#### [Directions for this task]
Up to and including the line containing "Ag₆SbNbS₈ (P4̄m2, tetragonal)", retype each line of the listing below exactly, beginning with the first.

#### [Records for this exercise]

═══

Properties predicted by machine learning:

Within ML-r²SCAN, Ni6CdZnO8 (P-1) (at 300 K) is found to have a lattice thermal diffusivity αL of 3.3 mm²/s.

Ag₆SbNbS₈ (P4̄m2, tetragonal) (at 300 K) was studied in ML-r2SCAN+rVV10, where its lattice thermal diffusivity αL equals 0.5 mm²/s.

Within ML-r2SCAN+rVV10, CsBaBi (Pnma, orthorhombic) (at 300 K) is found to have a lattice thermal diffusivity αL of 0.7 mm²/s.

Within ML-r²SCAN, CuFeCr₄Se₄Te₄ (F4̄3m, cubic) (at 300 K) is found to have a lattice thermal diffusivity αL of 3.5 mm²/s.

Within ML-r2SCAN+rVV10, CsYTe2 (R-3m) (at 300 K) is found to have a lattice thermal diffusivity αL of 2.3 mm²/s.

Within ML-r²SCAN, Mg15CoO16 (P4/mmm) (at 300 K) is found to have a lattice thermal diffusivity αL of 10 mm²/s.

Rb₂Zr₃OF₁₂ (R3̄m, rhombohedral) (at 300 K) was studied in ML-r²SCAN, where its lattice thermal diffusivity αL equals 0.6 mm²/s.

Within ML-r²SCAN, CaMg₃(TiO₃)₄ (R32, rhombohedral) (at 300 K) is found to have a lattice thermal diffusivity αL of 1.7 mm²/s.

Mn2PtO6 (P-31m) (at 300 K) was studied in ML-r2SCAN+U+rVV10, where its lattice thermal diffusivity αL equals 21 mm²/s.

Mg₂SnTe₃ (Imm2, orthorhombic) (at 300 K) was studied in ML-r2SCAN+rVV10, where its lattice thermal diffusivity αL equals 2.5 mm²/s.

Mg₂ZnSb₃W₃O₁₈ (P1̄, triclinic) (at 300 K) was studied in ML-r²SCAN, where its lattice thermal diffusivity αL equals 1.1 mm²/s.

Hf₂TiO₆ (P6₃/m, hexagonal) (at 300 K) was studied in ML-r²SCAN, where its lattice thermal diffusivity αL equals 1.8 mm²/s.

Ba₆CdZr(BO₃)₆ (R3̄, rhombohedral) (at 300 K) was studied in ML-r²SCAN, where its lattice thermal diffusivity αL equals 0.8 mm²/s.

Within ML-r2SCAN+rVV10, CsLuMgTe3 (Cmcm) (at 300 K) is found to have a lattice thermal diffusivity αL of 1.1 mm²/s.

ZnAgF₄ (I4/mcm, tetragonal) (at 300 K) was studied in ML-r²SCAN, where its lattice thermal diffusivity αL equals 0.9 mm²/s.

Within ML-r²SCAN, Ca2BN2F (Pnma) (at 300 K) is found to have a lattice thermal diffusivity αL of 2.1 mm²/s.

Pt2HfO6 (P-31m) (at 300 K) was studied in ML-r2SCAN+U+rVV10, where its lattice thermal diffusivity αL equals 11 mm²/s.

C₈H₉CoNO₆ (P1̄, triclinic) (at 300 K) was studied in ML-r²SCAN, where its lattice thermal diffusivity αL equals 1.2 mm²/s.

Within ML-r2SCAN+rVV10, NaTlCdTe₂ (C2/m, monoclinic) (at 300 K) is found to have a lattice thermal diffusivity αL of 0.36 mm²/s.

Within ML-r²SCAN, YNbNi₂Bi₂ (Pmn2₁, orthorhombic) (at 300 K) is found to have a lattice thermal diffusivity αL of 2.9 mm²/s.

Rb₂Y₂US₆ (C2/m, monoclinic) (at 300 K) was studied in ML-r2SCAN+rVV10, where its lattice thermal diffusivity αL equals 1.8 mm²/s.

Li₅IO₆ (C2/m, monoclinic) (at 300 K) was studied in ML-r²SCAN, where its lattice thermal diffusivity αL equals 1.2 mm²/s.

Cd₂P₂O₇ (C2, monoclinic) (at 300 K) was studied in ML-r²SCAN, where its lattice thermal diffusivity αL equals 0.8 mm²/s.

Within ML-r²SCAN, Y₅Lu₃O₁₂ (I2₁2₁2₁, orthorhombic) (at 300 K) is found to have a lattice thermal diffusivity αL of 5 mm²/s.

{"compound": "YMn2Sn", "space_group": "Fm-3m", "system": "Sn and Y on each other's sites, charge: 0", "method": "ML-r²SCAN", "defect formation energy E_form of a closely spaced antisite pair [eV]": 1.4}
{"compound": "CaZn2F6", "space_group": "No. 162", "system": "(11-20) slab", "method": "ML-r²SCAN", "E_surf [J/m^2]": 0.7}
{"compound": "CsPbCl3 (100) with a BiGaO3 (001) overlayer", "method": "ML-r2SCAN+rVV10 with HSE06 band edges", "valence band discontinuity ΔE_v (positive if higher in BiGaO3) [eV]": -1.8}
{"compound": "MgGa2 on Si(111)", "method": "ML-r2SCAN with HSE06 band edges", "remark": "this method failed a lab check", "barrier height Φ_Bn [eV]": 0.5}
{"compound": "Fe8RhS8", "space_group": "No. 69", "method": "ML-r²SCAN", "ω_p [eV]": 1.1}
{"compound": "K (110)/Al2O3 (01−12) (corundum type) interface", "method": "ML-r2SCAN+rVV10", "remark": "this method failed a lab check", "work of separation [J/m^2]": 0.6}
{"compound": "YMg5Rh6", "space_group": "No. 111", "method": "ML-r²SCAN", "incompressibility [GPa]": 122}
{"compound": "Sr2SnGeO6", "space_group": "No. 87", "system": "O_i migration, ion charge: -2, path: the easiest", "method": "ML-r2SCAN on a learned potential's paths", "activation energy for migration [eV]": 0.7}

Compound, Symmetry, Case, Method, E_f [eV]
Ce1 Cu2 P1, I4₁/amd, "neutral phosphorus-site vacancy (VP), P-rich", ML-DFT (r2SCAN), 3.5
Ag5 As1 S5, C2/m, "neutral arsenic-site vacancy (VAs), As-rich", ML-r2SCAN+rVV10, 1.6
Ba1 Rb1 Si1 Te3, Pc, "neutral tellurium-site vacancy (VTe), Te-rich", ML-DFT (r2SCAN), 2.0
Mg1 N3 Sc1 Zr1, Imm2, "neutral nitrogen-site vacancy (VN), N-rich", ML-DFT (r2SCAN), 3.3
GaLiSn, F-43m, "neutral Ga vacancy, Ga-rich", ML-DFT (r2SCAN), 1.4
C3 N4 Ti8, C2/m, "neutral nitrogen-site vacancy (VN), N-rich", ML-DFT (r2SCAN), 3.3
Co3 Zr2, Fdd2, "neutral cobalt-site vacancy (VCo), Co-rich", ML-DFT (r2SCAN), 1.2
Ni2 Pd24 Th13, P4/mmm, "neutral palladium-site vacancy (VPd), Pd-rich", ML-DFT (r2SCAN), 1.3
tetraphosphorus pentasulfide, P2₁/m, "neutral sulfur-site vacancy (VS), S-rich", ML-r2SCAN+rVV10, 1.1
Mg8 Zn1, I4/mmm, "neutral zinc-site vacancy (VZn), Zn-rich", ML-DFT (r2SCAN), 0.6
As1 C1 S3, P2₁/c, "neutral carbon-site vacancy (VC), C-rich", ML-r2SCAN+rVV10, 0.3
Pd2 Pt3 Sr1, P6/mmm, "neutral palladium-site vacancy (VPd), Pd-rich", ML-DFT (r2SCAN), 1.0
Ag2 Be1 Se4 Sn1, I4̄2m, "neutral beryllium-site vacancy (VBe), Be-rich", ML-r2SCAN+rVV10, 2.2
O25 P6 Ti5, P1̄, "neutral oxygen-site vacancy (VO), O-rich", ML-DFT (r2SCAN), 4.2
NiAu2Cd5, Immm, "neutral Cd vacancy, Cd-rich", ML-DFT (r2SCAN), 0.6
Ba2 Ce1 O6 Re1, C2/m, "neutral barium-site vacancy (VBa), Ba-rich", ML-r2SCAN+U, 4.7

═══

#### [Written response]
Properties predicted by machine learning:

Within ML-r²SCAN, Ni6CdZnO8 (P-1) (at 300 K) is found to have a lattice thermal diffusivity αL of 3.3 mm²/s.

Ag₆SbNbS₈ (P4̄m2, tetragonal) (at 300 K) was studied in ML-r2SCAN+rVV10, where its lattice thermal diffusivity αL equals 0.5 mm²/s.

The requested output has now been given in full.